ABOUT THIS TASK: Return verbatim every line from the first line of the data below to the line that contains "Cl10K4Pd3 = -1.47 7.7 15.9 1.12", inclusive, and no further.

(Records drawn from a dataset)
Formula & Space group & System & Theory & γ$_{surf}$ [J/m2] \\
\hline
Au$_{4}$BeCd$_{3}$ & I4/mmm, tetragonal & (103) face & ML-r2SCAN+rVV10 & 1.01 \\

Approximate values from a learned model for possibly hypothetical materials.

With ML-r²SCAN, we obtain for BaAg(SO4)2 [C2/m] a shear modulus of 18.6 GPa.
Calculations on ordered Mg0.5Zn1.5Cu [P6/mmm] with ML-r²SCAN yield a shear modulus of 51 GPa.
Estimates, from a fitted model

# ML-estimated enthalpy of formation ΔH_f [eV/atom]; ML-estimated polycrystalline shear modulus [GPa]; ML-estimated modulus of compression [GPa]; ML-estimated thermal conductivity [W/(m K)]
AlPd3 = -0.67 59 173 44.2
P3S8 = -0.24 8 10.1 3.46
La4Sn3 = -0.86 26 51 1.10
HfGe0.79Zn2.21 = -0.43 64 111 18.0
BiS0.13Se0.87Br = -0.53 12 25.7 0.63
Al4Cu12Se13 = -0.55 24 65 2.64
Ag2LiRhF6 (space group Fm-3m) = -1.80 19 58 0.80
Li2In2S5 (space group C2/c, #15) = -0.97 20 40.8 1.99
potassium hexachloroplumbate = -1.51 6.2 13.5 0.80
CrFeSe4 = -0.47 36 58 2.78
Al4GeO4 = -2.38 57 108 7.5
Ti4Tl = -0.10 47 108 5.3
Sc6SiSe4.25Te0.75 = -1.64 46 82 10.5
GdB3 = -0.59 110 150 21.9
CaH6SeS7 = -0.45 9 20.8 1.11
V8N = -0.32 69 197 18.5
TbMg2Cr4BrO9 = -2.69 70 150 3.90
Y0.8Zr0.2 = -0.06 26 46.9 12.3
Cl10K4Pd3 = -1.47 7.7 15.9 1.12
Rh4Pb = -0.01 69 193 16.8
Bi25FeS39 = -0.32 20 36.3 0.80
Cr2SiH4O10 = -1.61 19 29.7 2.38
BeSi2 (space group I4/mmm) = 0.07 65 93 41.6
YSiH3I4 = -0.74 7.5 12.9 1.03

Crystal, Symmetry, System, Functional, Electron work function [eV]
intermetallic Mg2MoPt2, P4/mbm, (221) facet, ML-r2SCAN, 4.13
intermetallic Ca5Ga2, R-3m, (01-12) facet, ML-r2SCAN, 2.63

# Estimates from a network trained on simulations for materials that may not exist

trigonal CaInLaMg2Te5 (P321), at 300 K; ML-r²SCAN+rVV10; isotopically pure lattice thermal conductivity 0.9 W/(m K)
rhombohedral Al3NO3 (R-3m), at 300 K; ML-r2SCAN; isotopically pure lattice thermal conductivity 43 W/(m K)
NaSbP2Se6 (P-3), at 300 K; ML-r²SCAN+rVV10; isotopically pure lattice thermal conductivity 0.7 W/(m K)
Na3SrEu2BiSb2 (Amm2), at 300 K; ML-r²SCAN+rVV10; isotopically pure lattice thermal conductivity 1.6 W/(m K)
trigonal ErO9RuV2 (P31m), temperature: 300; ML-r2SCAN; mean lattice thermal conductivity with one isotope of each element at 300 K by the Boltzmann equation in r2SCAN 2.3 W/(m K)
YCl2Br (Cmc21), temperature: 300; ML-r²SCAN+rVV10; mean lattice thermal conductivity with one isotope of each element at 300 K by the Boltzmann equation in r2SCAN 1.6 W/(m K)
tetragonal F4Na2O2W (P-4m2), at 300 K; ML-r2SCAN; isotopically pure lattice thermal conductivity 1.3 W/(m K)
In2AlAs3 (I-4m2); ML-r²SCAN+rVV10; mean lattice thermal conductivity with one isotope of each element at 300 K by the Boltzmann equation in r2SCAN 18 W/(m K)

SOLUTION TO THIS PROBLEM:
Formula & Space group & System & Theory & γ$_{surf}$ [J/m2] \\
\hline
Au$_{4}$BeCd$_{3}$ & I4/mmm, tetragonal & (103) face & ML-r2SCAN+rVV10 & 1.01 \\

Approximate values from a learned model for possibly hypothetical materials.

With ML-r²SCAN, we obtain for BaAg(SO4)2 [C2/m] a shear modulus of 18.6 GPa.
Calculations on ordered Mg0.5Zn1.5Cu [P6/mmm] with ML-r²SCAN yield a shear modulus of 51 GPa.
Estimates, from a fitted model

# ML-estimated enthalpy of formation ΔH_f [eV/atom]; ML-estimated polycrystalline shear modulus [GPa]; ML-estimated modulus of compression [GPa]; ML-estimated thermal conductivity [W/(m K)]
AlPd3 = -0.67 59 173 44.2
P3S8 = -0.24 8 10.1 3.46
La4Sn3 = -0.86 26 51 1.10
HfGe0.79Zn2.21 = -0.43 64 111 18.0
BiS0.13Se0.87Br = -0.53 12 25.7 0.63
Al4Cu12Se13 = -0.55 24 65 2.64
Ag2LiRhF6 (space group Fm-3m) = -1.80 19 58 0.80
Li2In2S5 (space group C2/c, #15) = -0.97 20 40.8 1.99
potassium hexachloroplumbate = -1.51 6.2 13.5 0.80
CrFeSe4 = -0.47 36 58 2.78
Al4GeO4 = -2.38 57 108 7.5
Ti4Tl = -0.10 47 108 5.3
Sc6SiSe4.25Te0.75 = -1.64 46 82 10.5
GdB3 = -0.59 110 150 21.9
CaH6SeS7 = -0.45 9 20.8 1.11
V8N = -0.32 69 197 18.5
TbMg2Cr4BrO9 = -2.69 70 150 3.90
Y0.8Zr0.2 = -0.06 26 46.9 12.3
Cl10K4Pd3 = -1.47 7.7 15.9 1.12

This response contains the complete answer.